Every line in the data below from the one containing "O 7.722 7.603 -13.372" down to the one containing "O 3.668 7.601 -5.778", both included, must be retyped exactly; no other line is to appear.

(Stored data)

>>>>>

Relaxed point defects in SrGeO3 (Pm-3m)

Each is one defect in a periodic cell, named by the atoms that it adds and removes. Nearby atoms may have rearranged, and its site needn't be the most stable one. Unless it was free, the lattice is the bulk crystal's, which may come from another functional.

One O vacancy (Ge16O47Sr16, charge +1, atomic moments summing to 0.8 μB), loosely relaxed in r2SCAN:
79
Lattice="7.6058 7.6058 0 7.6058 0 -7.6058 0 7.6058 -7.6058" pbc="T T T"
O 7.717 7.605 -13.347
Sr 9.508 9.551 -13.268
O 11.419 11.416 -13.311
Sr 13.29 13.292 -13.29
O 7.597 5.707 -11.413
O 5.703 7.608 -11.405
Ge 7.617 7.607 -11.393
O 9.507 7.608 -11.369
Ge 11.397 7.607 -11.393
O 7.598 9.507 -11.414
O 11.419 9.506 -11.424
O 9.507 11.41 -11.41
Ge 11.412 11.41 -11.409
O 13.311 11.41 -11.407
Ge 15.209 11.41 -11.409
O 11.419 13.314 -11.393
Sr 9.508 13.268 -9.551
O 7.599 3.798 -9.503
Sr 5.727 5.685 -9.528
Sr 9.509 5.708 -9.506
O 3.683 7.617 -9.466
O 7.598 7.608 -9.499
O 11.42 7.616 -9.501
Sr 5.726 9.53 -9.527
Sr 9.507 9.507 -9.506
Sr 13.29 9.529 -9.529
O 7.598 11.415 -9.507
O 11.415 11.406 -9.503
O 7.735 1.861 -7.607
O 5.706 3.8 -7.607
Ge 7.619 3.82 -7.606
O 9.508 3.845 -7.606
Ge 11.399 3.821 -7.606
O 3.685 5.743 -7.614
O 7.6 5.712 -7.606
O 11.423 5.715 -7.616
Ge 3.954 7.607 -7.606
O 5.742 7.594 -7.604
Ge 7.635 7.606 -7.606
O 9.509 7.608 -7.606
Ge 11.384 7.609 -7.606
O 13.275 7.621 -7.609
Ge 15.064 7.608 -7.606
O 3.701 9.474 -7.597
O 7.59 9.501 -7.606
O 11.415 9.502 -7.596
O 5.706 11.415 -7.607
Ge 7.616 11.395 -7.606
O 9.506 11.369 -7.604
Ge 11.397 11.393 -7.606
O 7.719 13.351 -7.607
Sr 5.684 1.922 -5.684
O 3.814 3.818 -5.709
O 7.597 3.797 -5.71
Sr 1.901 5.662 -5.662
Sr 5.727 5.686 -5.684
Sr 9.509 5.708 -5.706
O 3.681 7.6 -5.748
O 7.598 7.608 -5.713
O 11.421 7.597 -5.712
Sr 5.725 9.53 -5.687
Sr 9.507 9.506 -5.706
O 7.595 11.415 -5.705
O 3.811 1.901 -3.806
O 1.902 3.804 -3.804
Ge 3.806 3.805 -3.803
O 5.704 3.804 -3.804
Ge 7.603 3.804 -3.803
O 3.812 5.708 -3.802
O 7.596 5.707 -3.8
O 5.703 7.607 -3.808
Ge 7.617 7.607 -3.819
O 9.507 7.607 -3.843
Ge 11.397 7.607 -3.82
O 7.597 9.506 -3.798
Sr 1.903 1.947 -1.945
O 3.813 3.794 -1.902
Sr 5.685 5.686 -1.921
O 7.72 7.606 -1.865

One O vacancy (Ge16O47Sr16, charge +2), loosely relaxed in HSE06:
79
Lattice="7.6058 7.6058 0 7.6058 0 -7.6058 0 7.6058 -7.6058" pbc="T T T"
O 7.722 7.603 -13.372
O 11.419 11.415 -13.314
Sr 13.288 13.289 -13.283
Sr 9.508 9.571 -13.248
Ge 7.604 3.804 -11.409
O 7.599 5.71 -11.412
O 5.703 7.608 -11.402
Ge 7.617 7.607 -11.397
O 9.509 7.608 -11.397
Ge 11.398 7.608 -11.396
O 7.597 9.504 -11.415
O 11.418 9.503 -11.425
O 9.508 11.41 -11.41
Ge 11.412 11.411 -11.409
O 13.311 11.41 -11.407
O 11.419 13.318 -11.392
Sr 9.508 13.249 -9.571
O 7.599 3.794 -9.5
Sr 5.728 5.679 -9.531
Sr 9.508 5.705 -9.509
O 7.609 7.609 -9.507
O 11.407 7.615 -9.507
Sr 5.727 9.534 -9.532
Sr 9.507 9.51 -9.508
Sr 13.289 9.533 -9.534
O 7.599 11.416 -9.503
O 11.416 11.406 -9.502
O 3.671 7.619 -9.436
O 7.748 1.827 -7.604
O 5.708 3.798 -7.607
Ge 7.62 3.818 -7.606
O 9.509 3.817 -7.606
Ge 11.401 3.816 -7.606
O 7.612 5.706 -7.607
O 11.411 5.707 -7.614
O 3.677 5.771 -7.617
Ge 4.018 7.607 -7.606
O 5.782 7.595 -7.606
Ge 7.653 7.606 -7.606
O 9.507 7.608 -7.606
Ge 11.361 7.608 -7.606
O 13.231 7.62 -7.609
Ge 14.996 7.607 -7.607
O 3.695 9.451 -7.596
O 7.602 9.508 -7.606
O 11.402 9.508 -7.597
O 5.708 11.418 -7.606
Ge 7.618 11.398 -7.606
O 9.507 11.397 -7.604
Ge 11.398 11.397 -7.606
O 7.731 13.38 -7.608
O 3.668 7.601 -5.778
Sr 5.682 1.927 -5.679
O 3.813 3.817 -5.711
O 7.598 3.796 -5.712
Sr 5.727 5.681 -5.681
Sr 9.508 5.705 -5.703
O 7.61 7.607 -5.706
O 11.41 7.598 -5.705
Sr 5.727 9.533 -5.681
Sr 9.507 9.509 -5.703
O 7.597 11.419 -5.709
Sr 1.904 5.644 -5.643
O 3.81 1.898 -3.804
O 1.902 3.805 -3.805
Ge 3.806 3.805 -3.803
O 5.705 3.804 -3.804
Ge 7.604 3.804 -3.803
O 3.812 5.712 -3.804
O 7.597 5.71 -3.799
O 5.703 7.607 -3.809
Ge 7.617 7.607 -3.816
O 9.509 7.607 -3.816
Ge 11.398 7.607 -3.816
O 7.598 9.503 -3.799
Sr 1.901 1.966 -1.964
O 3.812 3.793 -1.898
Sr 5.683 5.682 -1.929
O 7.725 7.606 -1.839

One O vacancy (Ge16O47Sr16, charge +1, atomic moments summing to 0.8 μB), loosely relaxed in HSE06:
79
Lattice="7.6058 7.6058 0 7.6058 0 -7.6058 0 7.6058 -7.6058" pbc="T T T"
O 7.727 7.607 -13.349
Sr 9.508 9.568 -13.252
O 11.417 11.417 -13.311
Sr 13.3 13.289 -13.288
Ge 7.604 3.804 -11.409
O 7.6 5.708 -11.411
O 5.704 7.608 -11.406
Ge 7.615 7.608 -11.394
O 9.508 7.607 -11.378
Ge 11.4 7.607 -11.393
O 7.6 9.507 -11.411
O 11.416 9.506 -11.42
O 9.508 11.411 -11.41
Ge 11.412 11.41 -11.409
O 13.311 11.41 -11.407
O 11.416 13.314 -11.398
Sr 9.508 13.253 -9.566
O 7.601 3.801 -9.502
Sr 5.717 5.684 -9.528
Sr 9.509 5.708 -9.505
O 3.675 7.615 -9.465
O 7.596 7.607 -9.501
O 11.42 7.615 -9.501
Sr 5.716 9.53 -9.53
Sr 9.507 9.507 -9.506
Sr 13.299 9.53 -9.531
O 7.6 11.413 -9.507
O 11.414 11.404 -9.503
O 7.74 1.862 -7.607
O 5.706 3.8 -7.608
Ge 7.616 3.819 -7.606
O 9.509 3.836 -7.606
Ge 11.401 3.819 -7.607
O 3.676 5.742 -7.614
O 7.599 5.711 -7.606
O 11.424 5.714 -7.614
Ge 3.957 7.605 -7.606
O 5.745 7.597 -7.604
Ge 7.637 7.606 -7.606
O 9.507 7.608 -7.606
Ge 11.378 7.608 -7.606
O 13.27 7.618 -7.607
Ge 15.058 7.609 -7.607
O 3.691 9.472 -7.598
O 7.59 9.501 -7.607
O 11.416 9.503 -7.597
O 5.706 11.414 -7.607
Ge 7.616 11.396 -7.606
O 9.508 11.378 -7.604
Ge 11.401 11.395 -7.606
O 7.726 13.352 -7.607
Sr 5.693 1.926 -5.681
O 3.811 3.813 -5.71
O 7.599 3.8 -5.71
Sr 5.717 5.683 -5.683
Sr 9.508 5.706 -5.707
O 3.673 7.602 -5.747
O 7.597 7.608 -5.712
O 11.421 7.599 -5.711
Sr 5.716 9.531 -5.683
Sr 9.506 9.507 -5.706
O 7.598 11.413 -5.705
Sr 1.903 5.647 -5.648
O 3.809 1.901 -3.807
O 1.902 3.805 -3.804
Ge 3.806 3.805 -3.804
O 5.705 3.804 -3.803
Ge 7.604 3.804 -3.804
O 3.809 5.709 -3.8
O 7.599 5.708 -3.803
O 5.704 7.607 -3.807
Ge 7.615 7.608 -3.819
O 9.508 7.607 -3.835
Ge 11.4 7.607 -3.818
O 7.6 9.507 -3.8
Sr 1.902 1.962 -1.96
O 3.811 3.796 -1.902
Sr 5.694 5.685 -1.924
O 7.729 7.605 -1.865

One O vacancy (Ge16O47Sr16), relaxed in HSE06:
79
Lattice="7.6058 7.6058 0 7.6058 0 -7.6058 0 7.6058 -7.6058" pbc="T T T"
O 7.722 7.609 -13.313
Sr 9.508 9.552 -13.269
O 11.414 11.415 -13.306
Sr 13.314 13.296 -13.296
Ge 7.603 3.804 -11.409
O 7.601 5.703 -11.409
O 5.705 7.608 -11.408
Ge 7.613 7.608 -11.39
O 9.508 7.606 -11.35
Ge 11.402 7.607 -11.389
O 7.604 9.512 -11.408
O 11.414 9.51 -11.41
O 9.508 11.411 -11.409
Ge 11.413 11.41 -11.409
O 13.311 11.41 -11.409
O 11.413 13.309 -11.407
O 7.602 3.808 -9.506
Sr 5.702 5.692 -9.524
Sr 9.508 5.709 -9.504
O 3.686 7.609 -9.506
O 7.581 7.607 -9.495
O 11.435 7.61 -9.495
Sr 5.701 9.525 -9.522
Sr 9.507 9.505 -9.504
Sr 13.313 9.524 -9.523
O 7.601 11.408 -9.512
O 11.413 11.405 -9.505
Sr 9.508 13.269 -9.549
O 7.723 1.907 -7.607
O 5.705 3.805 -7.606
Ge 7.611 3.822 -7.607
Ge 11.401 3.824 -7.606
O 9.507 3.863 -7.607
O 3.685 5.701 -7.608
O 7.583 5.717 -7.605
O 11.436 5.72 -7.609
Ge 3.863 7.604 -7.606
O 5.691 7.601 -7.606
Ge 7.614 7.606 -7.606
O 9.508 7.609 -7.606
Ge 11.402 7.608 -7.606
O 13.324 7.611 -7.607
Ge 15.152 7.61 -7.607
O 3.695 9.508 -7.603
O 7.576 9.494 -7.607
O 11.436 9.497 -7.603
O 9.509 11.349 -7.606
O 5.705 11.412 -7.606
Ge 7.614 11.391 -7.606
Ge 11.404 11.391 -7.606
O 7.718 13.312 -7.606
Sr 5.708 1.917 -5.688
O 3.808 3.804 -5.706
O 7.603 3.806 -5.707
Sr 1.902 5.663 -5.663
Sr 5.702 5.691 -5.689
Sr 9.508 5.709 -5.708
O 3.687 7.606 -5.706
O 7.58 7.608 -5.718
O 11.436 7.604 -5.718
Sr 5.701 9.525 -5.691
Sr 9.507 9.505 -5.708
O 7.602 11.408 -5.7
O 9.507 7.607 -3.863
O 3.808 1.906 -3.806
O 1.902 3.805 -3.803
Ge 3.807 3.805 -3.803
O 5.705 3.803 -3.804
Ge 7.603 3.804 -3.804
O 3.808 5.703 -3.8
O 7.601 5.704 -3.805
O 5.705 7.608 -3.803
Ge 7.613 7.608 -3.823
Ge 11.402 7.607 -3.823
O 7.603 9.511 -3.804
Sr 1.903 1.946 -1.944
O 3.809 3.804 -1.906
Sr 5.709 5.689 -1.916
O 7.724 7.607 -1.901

<<<<<

Exercise output:
O 7.722 7.603 -13.372
O 11.419 11.415 -13.314
Sr 13.288 13.289 -13.283
Sr 9.508 9.571 -13.248
Ge 7.604 3.804 -11.409
O 7.599 5.71 -11.412
O 5.703 7.608 -11.402
Ge 7.617 7.607 -11.397
O 9.509 7.608 -11.397
Ge 11.398 7.608 -11.396
O 7.597 9.504 -11.415
O 11.418 9.503 -11.425
O 9.508 11.41 -11.41
Ge 11.412 11.411 -11.409
O 13.311 11.41 -11.407
O 11.419 13.318 -11.392
Sr 9.508 13.249 -9.571
O 7.599 3.794 -9.5
Sr 5.728 5.679 -9.531
Sr 9.508 5.705 -9.509
O 7.609 7.609 -9.507
O 11.407 7.615 -9.507
Sr 5.727 9.534 -9.532
Sr 9.507 9.51 -9.508
Sr 13.289 9.533 -9.534
O 7.599 11.416 -9.503
O 11.416 11.406 -9.502
O 3.671 7.619 -9.436
O 7.748 1.827 -7.604
O 5.708 3.798 -7.607
Ge 7.62 3.818 -7.606
O 9.509 3.817 -7.606
Ge 11.401 3.816 -7.606
O 7.612 5.706 -7.607
O 11.411 5.707 -7.614
O 3.677 5.771 -7.617
Ge 4.018 7.607 -7.606
O 5.782 7.595 -7.606
Ge 7.653 7.606 -7.606
O 9.507 7.608 -7.606
Ge 11.361 7.608 -7.606
O 13.231 7.62 -7.609
Ge 14.996 7.607 -7.607
O 3.695 9.451 -7.596
O 7.602 9.508 -7.606
O 11.402 9.508 -7.597
O 5.708 11.418 -7.606
Ge 7.618 11.398 -7.606
O 9.507 11.397 -7.604
Ge 11.398 11.397 -7.606
O 7.731 13.38 -7.608
O 3.668 7.601 -5.778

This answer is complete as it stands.